From the line with "HfOsP (P-62m), relaxed" through the final line below, restate each line word for word and return nothing else.
···
Relaxed crystal structures

LaIrP (I41md), relaxed in r2SCAN:
{"group": "I4_1md", "cell": {"a": 4.161, "c": 14.306}, "sites": [["La", "4a", 0, 0, 0], ["Ir", "4a", 0, 0, 0.5885], ["P", "4a", 0, 0, 0.4213]]}

ThOsP (I41md), relaxed in r2SCAN:
{"group": "I4_1md", "cell": {"a": 4.09, "c": 14.383}, "sites": [["Th", "4a", 0, 0, 0], ["Os", "4a", 0, 0, 0.5917], ["P", "4a", 0, 0, 0.4251]]}

ThRuP (I41md), relaxed in r2SCAN:
{"group": "I4_1md", "cell": {"a": 4.062, "c": 14.418}, "sites": [["Th", "4a", 0, 0, 0], ["Ru", "4a", 0, 0, 0.5905], ["P", "4a", 0, 0, 0.4243]]}

ThOsP (P4/nmm), relaxed in r2SCAN:
{"group": "P4/nmm", "origin": 2, "cell": {"a": 4.084, "c": 7.154}, "sites": [["Os", "2a", 0.75, 0.25, 0], ["P", "2c", 0.25, 0.25, 0.1817], ["Th", "2c", 0.25, 0.25, 0.6728]]}

Zr3Ir3BeP2 (P-62m), relaxed in r2SCAN:
{"group": "P-62m", "cell": {"a": 6.323, "c": 3.925}, "sites": [["Zr", "3f", 0.4138, 0, 0], ["Ir", "3g", 0.7549, 0, 0.5], ["Be", "1a", 0, 0, 0], ["P", "2d", "1/3", "2/3", 0.5]]}

HfOsP (P-62m), relaxed in r2SCAN:
{"group": "P-62m", "cell": {"a": 6.384, "c": 3.833}, "sites": [["Hf", "3f", 0.4172, 0, 0], ["Os", "3g", 0.7519, 0, 0.5], ["P", "1a", 0, 0, 0], ["P", "2d", "1/3", "2/3", 0.5]]}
···
**Solution for this task**
HfOsP (P-62m), relaxed in r2SCAN:
{"group": "P-62m", "cell": {"a": 6.384, "c": 3.833}, "sites": [["Hf", "3f", 0.4172, 0, 0], ["Os", "3g", 0.7519, 0, 0.5], ["P", "1a", 0, 0, 0], ["P", "2d", "1/3", "2/3", 0.5]]}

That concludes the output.